◆ TO DO
From the records below, extract only the lines running from the line with "Ti4N5H (#79), (130)-oriented" to the line with "Sc2RuGa (Fm-3m), (311)", both lines included, reproducing them exactly.
*** DATASET ENTRIES
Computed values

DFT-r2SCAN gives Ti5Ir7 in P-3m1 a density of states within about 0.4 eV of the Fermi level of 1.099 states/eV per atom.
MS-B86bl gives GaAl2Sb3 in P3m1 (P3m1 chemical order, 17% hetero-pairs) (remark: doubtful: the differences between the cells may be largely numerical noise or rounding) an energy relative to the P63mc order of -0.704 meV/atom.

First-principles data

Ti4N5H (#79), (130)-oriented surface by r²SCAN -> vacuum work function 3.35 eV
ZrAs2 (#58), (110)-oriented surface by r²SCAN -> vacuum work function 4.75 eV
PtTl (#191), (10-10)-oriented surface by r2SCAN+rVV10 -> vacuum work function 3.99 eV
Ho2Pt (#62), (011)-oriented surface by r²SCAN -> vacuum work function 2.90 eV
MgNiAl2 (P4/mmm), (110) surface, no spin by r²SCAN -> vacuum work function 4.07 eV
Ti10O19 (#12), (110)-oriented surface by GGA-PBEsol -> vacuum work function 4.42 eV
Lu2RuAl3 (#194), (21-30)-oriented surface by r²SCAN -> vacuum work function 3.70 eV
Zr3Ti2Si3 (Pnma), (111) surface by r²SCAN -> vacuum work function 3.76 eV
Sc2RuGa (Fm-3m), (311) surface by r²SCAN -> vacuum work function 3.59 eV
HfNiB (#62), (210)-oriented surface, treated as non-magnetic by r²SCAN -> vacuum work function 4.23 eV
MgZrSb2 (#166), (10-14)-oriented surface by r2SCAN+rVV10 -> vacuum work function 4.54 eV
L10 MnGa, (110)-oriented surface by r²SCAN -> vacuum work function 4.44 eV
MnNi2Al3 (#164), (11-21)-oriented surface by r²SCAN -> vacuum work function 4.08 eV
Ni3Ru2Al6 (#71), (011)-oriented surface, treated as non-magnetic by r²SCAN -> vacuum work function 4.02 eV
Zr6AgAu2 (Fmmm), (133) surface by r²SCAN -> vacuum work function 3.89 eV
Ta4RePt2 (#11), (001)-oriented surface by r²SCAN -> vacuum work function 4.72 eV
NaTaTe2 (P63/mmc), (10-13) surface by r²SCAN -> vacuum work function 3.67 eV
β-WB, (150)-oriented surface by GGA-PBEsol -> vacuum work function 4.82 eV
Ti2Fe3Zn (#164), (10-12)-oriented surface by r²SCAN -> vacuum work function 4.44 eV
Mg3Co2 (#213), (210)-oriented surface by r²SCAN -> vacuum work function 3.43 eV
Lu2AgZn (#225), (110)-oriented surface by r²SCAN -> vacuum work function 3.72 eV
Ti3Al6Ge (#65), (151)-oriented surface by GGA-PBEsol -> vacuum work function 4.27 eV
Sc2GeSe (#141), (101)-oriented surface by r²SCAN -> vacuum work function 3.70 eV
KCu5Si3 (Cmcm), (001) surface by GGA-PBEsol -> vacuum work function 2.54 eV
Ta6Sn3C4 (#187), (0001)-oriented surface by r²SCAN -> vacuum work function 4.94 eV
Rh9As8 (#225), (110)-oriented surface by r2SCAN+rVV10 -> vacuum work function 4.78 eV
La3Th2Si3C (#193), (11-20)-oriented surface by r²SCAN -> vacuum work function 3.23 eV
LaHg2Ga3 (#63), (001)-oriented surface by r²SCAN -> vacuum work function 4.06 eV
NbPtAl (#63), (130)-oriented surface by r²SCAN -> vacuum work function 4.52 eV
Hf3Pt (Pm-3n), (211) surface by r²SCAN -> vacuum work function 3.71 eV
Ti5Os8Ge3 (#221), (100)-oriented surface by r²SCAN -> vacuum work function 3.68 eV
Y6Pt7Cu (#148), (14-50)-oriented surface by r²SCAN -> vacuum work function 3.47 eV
******
◆ WRITTEN ANSWER
Ti4N5H (#79), (130)-oriented surface by r²SCAN -> vacuum work function 3.35 eV
ZrAs2 (#58), (110)-oriented surface by r²SCAN -> vacuum work function 4.75 eV
PtTl (#191), (10-10)-oriented surface by r2SCAN+rVV10 -> vacuum work function 3.99 eV
Ho2Pt (#62), (011)-oriented surface by r²SCAN -> vacuum work function 2.90 eV
MgNiAl2 (P4/mmm), (110) surface, no spin by r²SCAN -> vacuum work function 4.07 eV
Ti10O19 (#12), (110)-oriented surface by GGA-PBEsol -> vacuum work function 4.42 eV
Lu2RuAl3 (#194), (21-30)-oriented surface by r²SCAN -> vacuum work function 3.70 eV
Zr3Ti2Si3 (Pnma), (111) surface by r²SCAN -> vacuum work function 3.76 eV
Sc2RuGa (Fm-3m), (311) surface by r²SCAN -> vacuum work function 3.59 eV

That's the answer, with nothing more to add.